_WORK REQUEST_. Each line below from the one containing "Rh 5.357 3.093 10.928" through the one containing "Rh 6.651 -3.84 15.441" should be output exactly as it stands, and no other line should appear.

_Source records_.
____________
Relaxed structures from a DFT study of interstitial N at the intrinsic stacking fault on (111) in Rh (Fm-3m)

They can include metastable forms and reference structures, such as a clean host or a free molecule. Learned potentials proposed many of the starting structures, and made any amorphous part.

A guest at one site (NRh132), relaxed in r2SCAN:
133
Lattice="8.0634 -4.6554 0 0 9.3109 0 0 0 24.1441" pbc="T T T"
Rh 4.033 -2.328 0.003
Rh 6.72 -2.327 0.004
Rh 0 0 0.006
Rh 2.688 -0.001 0.004
Rh 5.376 0 0.002
Rh 1.344 2.328 0.004
Rh 4.031 2.327 0.003
Rh 6.719 2.328 0.004
Rh 0 4.656 0.003
Rh 2.688 4.655 0.002
Rh 5.376 4.655 0.004
Rh 1.345 6.983 0.004
Rh 5.377 -3.104 2.192
Rh 1.344 -0.776 2.191
Rh 4.032 -0.776 2.191
Rh 6.72 -0.775 2.191
Rh 0 1.552 2.191
Rh 2.687 1.551 2.192
Rh 5.375 1.552 2.191
Rh 1.344 3.88 2.191
Rh 4.031 3.879 2.191
Rh 6.719 3.879 2.191
Rh 0 6.208 2.192
Rh 2.688 6.207 2.191
Rh 6.719 -3.879 4.379
Rh 2.687 -1.551 4.379
Rh 5.375 -1.551 4.378
Rh 1.345 0.776 4.379
Rh 4.032 0.776 4.378
Rh 6.72 0.775 4.378
Rh 0 3.103 4.379
Rh 2.688 3.104 4.378
Rh 5.377 3.104 4.379
Rh 1.344 5.431 4.378
Rh 4.031 5.431 4.378
Rh 0 7.758 4.379
Rh 4.032 -2.328 6.568
Rh 6.72 -2.328 6.57
Rh 0 0 6.569
Rh 2.688 0 6.57
Rh 5.376 0 6.569
Rh 1.344 2.327 6.57
Rh 4.032 2.328 6.568
Rh 6.72 2.328 6.57
Rh 0 4.656 6.568
Rh 2.688 4.655 6.569
Rh 5.376 4.655 6.57
Rh 1.344 6.983 6.57
Rh 5.374 -3.103 8.756
Rh 1.346 -0.777 8.756
Rh 4.034 -0.774 8.751
Rh 6.717 -0.775 8.751
Rh 5.376 1.549 8.751
Rh 0 1.554 8.756
Rh 2.69 1.553 8.756
Rh 1.347 3.881 8.751
Rh 4.029 3.881 8.751
Rh 6.718 3.879 8.756
Rh 0 6.205 8.756
Rh 2.688 6.204 8.751
Rh 6.714 -3.876 10.923
Rh 2.706 -1.562 10.928
Rh 5.38 -1.55 10.946
Rh 1.349 0.779 10.923
Rh 4.032 0.771 10.946
Rh 6.716 0.778 10.946
Rh 0 3.125 10.928
Rh 2.684 3.106 10.946
Rh 5.357 3.093 10.928
Rh 1.348 5.434 10.946
Rh 4.032 5.427 10.946
Rh 0 7.753 10.923
Rh 1.413 -0.816 13.114
Rh 0 1.631 13.114
Rh 6.651 3.84 13.114
Rh 5.343 -3.084 13.157
Rh 4.035 -0.768 13.168
Rh 6.712 -0.777 13.168
Rh 5.381 1.546 13.168
Rh 2.721 1.571 13.157
Rh 1.352 3.878 13.168
Rh 4.029 3.887 13.168
Rh 0 6.169 13.157
Rh 2.683 6.201 13.168
N 0 0 14.284
Rh 6.651 -3.84 15.441
Rh 2.726 -1.574 15.39
Rh 5.38 -1.541 15.374
Rh 1.413 0.815 15.441
Rh 4.039 0.767 15.374
Rh 6.708 0.774 15.374
Rh 0 3.148 15.39
Rh 2.684 3.115 15.374
Rh 5.338 3.082 15.39
Rh 1.356 5.429 15.374
Rh 4.025 5.422 15.374
Rh 0 7.68 15.441
Rh 4.038 -2.332 17.577
Rh 6.724 -2.319 17.584
Rh 0 0 17.627
Rh 2.693 -0.008 17.584
Rh 5.376 0 17.576
Rh 1.34 2.337 17.584
Rh 4.025 2.324 17.577
Rh 6.71 2.327 17.584
Rh 5.37 4.647 17.584
Rh 0 4.663 17.577
Rh 2.688 4.655 17.576
Rh 1.354 6.983 17.584
Rh 5.374 -3.103 19.774
Rh 1.348 -0.778 19.779
Rh 4.033 -0.774 19.768
Rh 6.718 -0.776 19.768
Rh 0 1.556 19.779
Rh 2.69 1.553 19.774
Rh 5.377 1.55 19.768
Rh 1.346 3.879 19.768
Rh 4.031 3.881 19.768
Rh 6.716 3.877 19.779
Rh 0 6.205 19.774
Rh 2.687 6.206 19.768
Rh 6.719 -3.879 21.962
Rh 2.69 -1.553 21.959
Rh 5.377 -1.552 21.959
Rh 1.344 0.776 21.962
Rh 4.031 0.775 21.959
Rh 6.719 0.777 21.959
Rh 0 3.106 21.959
Rh 2.687 3.104 21.959
Rh 5.374 3.103 21.959
Rh 1.345 5.432 21.959
Rh 4.032 5.43 21.959
Rh 0 7.759 21.962

A guest at one site (NRh132), relaxed in r2SCAN:
133
Lattice="8.0634 -4.6554 0 0 9.3109 0 0 0 24.1441" pbc="T T T"
Rh 4.032 -2.328 -0.002
Rh 6.72 -2.328 -0.002
Rh 0 0 -0.002
Rh 2.688 0 -0.002
Rh 5.376 0 -0.002
Rh 1.344 2.328 -0.002
Rh 4.032 2.328 -0.002
Rh 6.72 2.328 -0.002
Rh 0 4.655 -0.002
Rh 2.688 4.655 -0.002
Rh 5.376 4.655 -0.002
Rh 1.344 6.983 -0.002
Rh 5.376 -3.103 2.184
Rh 4.031 -0.776 2.184
Rh 6.719 -0.776 2.184
Rh 0 1.552 2.186
Rh 2.688 1.552 2.186
Rh 5.375 1.553 2.184
Rh 1.344 3.879 2.186
Rh 4.033 3.88 2.184
Rh 6.721 3.879 2.184
Rh -0.001 6.206 2.184
Rh 2.689 6.206 2.184
Rh 1.344 8.534 2.184
Rh 6.72 -3.879 4.372
Rh 2.688 -1.552 4.37
Rh 5.375 -1.552 4.37
Rh 1.344 0.776 4.372
Rh 4.031 0.776 4.372
Rh 6.72 0.776 4.37
Rh 0 3.104 4.372
Rh 2.688 3.104 4.372
Rh 5.376 3.103 4.37
Rh 1.344 5.431 4.372
Rh 4.032 5.432 4.37
Rh 0 7.759 4.37
Rh 4.032 -2.328 6.563
Rh 6.718 -2.326 6.563
Rh 2.687 -0.003 6.563
Rh 5.37 0.003 6.554
Rh 8.06 0.001 6.563
Rh 1.344 2.328 6.559
Rh 4.034 2.33 6.563
Rh 6.72 2.328 6.563
Rh 2.691 4.656 6.563
Rh 5.382 4.659 6.554
Rh 1.344 6.976 6.554
Rh 0.001 9.308 6.563
Rh 8.056 -3.108 8.73
Rh 6.708 -0.769 8.732
Rh 2.695 1.547 8.73
Rh 1.344 3.888 8.73
Rh 4.044 3.886 8.732
Rh 1.344 8.521 8.732
Rh 5.375 -3.101 8.752
Rh 4.03 -0.778 8.752
Rh 5.376 1.554 8.752
Rh 8.061 1.551 8.752
Rh 6.721 3.878 8.752
Rh 2.69 6.207 8.752
Rh 7.994 -1.512 10.902
Rh 1.344 0.695 10.902
Rh 4.069 0.755 10.945
Rh 2.757 3.144 10.902
Rh 6.683 5.41 10.945
Rh 1.344 5.474 10.945
Rh 2.697 -1.551 10.951
Rh 5.372 -1.561 10.951
Rh 6.725 0.783 10.951
Rh 5.379 3.095 10.951
Rh 8.054 3.105 10.951
Rh 4.026 5.439 10.951
N 1.344 2.328 12.07
Rh 5.372 -3.095 13.188
Rh 7.994 -3.144 13.237
Rh 4.026 -0.784 13.188
Rh 6.683 -0.755 13.195
Rh 2.757 1.512 13.237
Rh 5.379 1.56 13.188
Rh 8.054 1.55 13.188
Rh 4.069 3.901 13.195
Rh 6.725 3.872 13.188
Rh 1.344 3.96 13.237
Rh 2.697 6.206 13.188
Rh 1.344 8.492 13.195
Rh 2.69 -1.551 15.387
Rh 5.375 -1.554 15.387
Rh 8.056 -1.548 15.41
Rh 1.344 0.767 15.41
Rh 4.044 0.769 15.407
Rh 6.721 0.777 15.387
Rh 2.695 3.108 15.41
Rh 5.376 3.101 15.387
Rh 8.061 3.104 15.387
Rh 1.344 5.445 15.407
Rh 4.03 5.433 15.387
Rh 6.708 5.424 15.407
Rh 4.032 -2.328 17.576
Rh 6.718 -2.33 17.576
Rh 2.691 -0.001 17.576
Rh 5.382 -0.004 17.586
Rh 1.344 2.328 17.58
Rh 4.034 2.325 17.576
Rh 6.72 2.328 17.576
Rh 0.001 4.658 17.576
Rh 2.687 4.658 17.576
Rh 5.37 4.652 17.586
Rh 8.06 4.655 17.576
Rh 1.344 6.99 17.586
Rh 5.375 -3.103 19.769
Rh 1.344 -0.776 19.767
Rh 4.032 -0.777 19.769
Rh 6.72 -0.776 19.767
Rh 0 1.552 19.768
Rh 2.688 1.552 19.768
Rh 5.376 1.552 19.769
Rh 1.344 3.88 19.768
Rh 4.031 3.879 19.767
Rh 6.72 3.879 19.769
Rh 0 6.207 19.769
Rh 2.688 6.207 19.769
Rh 2.689 -1.551 21.955
Rh 5.376 -1.553 21.955
Rh 1.344 0.776 21.954
Rh 4.033 0.775 21.955
Rh 6.721 0.776 21.955
Rh 0 3.103 21.954
Rh 2.688 3.103 21.954
Rh 5.375 3.103 21.955
Rh 1.344 5.432 21.955
Rh 4.031 5.431 21.955
Rh 6.719 5.431 21.955
Rh -0.001 7.76 21.955

A guest at one site (NRh132), relaxed in r2SCAN:
133
Lattice="8.0634 -4.6554 0 0 9.3109 0 0 0 24.1441" pbc="T T T"
Rh 4.032 -2.328 0.003
Rh 6.719 -2.328 0.003
Rh 0 0 0.003
Rh 2.688 0 0.003
Rh 5.375 0 0.003
Rh 1.344 2.328 0.003
Rh 4.032 2.328 0.003
Rh 6.719 2.328 0.003
Rh 0 4.655 0.003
____________
_RESULT OF THE EXERCISE_.
Rh 5.357 3.093 10.928
Rh 1.348 5.434 10.946
Rh 4.032 5.427 10.946
Rh 0 7.753 10.923
Rh 1.413 -0.816 13.114
Rh 0 1.631 13.114
Rh 6.651 3.84 13.114
Rh 5.343 -3.084 13.157
Rh 4.035 -0.768 13.168
Rh 6.712 -0.777 13.168
Rh 5.381 1.546 13.168
Rh 2.721 1.571 13.157
Rh 1.352 3.878 13.168
Rh 4.029 3.887 13.168
Rh 0 6.169 13.157
Rh 2.683 6.201 13.168
N 0 0 14.284
Rh 6.651 -3.84 15.441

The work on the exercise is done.